● **Task item**
Starting at the line containing "CrF3 (R-3c, no." and ending at the line containing "Mn6FeCu (Pm-3, no.", print every line of the material below exactly, both ends included, and stop there.

● **Exercise materials**
********

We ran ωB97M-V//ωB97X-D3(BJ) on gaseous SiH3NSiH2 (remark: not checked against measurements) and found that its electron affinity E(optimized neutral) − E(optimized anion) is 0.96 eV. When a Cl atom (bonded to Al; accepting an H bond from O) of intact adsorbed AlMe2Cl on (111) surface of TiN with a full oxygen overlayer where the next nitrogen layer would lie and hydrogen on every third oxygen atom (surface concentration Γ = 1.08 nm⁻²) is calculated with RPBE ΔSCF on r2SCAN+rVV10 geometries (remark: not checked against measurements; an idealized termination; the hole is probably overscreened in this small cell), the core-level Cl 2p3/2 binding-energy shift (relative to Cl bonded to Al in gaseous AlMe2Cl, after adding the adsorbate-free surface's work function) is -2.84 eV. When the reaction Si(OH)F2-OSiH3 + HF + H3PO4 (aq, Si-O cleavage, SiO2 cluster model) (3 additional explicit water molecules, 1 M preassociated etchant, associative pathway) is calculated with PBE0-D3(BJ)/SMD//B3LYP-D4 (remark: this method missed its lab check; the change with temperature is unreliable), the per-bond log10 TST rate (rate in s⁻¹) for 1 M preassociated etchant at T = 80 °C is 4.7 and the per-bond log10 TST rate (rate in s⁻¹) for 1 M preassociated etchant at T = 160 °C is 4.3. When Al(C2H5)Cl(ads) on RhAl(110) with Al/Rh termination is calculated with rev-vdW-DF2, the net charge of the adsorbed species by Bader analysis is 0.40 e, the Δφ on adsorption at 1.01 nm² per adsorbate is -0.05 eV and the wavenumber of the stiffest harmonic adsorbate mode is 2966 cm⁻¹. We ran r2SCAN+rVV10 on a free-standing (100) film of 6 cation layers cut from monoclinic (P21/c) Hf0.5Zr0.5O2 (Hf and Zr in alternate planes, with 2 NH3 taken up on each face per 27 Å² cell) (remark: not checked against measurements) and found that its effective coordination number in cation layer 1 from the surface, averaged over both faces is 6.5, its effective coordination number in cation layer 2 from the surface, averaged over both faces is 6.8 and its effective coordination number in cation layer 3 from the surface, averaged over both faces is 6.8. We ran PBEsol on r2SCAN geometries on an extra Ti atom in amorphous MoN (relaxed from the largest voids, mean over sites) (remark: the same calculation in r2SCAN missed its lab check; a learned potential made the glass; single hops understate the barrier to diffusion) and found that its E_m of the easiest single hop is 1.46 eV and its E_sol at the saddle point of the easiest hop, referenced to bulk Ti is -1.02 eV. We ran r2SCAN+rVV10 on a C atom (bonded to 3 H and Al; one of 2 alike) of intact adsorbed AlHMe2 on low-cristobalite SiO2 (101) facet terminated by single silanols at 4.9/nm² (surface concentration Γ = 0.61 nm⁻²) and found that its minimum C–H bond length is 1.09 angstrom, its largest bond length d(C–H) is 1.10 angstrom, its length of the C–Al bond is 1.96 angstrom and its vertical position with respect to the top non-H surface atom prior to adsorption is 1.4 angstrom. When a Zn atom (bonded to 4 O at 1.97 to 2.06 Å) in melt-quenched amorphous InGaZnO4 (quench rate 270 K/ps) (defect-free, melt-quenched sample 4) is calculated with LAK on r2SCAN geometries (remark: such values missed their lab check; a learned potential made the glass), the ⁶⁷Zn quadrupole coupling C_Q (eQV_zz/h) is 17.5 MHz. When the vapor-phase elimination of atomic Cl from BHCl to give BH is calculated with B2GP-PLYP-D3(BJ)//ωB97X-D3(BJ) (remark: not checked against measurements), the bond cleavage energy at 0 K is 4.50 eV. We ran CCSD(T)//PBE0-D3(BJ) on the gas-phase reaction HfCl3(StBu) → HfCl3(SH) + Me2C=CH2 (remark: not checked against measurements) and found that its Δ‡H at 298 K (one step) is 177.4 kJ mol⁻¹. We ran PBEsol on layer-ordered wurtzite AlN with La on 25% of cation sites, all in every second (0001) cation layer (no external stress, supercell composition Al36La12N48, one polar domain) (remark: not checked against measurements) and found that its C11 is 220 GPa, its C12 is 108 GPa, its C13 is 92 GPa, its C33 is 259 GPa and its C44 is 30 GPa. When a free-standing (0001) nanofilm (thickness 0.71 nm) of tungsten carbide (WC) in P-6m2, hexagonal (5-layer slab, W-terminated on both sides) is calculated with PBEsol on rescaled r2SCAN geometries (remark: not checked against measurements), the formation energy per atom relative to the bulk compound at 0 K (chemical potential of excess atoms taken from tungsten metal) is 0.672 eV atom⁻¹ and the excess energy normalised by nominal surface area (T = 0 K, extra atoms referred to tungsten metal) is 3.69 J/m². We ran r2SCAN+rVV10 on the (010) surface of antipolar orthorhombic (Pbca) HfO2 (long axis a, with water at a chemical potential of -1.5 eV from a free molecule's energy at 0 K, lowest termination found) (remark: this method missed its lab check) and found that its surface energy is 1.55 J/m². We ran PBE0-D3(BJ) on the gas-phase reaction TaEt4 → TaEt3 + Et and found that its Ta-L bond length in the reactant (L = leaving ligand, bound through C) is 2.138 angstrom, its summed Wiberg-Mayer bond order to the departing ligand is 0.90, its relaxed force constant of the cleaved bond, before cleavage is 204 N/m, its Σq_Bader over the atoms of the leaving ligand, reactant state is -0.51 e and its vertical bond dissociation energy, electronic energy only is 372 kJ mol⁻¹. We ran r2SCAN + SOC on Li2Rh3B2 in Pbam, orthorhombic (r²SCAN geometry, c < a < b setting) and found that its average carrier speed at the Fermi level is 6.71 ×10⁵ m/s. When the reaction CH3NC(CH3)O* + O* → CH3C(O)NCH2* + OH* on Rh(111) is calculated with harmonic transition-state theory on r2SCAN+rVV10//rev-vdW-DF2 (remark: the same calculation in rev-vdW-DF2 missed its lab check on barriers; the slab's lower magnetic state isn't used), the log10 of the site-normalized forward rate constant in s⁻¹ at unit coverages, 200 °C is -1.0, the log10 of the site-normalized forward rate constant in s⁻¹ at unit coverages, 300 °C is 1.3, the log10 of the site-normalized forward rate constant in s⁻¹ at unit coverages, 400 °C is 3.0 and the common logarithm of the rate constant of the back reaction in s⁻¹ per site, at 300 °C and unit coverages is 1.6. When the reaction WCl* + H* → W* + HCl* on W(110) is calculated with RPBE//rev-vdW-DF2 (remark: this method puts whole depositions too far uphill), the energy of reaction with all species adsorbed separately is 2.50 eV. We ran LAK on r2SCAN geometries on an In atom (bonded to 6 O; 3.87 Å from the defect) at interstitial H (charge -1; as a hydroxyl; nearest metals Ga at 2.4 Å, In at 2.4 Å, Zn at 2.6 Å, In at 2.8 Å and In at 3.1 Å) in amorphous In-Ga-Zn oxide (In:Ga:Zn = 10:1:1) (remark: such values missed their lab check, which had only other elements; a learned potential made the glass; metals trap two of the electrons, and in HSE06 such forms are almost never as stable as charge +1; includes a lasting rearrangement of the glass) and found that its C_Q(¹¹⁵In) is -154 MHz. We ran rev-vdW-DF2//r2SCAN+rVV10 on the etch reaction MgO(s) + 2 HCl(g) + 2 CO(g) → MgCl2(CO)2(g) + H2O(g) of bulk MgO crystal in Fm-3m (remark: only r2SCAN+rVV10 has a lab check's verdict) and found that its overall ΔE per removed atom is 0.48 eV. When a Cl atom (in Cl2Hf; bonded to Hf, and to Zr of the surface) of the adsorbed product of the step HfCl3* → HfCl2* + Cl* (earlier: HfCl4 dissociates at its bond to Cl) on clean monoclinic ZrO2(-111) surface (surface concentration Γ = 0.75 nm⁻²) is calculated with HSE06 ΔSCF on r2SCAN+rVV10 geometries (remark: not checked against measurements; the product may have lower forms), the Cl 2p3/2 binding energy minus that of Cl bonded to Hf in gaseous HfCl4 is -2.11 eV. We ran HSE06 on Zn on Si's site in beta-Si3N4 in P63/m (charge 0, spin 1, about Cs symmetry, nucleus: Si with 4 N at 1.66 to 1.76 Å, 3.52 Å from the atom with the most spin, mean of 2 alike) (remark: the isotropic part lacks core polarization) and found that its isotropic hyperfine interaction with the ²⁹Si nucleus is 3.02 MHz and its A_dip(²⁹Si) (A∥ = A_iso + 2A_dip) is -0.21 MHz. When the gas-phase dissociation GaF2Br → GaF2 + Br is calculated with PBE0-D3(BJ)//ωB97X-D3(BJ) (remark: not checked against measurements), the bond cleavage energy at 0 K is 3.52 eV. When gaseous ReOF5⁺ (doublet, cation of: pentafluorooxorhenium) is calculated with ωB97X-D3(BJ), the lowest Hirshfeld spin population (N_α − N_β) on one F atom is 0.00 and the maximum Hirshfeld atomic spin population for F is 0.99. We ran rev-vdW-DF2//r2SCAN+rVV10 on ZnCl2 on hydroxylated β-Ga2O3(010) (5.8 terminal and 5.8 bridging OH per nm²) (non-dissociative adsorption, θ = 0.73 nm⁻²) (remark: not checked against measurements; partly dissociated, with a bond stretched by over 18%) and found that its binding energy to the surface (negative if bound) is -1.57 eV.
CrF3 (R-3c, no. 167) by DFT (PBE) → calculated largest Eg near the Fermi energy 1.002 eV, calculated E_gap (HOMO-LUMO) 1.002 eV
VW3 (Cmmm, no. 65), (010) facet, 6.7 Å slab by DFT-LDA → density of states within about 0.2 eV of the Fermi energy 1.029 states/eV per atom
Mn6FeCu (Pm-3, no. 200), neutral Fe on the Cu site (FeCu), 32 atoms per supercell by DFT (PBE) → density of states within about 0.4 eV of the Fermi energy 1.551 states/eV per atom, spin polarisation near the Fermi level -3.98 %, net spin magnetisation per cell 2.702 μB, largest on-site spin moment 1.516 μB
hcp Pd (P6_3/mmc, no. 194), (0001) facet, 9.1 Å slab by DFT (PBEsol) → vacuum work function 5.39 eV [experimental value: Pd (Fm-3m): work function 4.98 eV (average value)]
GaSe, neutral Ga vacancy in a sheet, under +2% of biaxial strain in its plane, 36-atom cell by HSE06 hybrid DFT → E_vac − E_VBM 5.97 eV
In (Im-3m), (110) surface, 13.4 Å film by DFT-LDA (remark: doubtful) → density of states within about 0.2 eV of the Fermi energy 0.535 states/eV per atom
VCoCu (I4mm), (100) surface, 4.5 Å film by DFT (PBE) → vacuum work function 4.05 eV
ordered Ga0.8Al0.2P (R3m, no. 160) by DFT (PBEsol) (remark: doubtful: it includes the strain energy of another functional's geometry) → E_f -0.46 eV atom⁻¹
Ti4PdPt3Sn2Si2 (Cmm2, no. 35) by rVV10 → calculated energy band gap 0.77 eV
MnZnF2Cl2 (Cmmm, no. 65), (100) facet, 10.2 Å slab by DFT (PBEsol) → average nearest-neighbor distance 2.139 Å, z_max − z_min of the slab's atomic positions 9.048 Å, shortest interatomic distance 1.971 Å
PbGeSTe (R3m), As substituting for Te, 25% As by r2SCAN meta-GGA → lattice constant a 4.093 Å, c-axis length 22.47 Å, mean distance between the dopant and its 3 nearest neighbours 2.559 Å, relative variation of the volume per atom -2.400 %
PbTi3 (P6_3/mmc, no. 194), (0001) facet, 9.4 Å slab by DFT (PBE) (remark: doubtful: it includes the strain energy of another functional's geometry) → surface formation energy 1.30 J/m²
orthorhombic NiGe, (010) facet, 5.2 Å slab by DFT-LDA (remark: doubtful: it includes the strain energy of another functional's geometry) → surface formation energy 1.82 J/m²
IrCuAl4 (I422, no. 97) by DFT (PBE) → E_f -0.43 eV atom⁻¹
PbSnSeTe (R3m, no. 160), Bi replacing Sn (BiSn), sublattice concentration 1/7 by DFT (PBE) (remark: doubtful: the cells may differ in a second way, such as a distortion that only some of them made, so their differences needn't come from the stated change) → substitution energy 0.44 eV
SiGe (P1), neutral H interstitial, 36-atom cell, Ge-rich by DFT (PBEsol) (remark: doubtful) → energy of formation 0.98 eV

********

● **Your solution**
CrF3 (R-3c, no. 167) by DFT (PBE) → calculated largest Eg near the Fermi energy 1.002 eV, calculated E_gap (HOMO-LUMO) 1.002 eV
VW3 (Cmmm, no. 65), (010) facet, 6.7 Å slab by DFT-LDA → density of states within about 0.2 eV of the Fermi energy 1.029 states/eV per atom
Mn6FeCu (Pm-3, no. 200), neutral Fe on the Cu site (FeCu), 32 atoms per supercell by DFT (PBE) → density of states within about 0.4 eV of the Fermi energy 1.551 states/eV per atom, spin polarisation near the Fermi level -3.98 %, net spin magnetisation per cell 2.702 μB, largest on-site spin moment 1.516 μB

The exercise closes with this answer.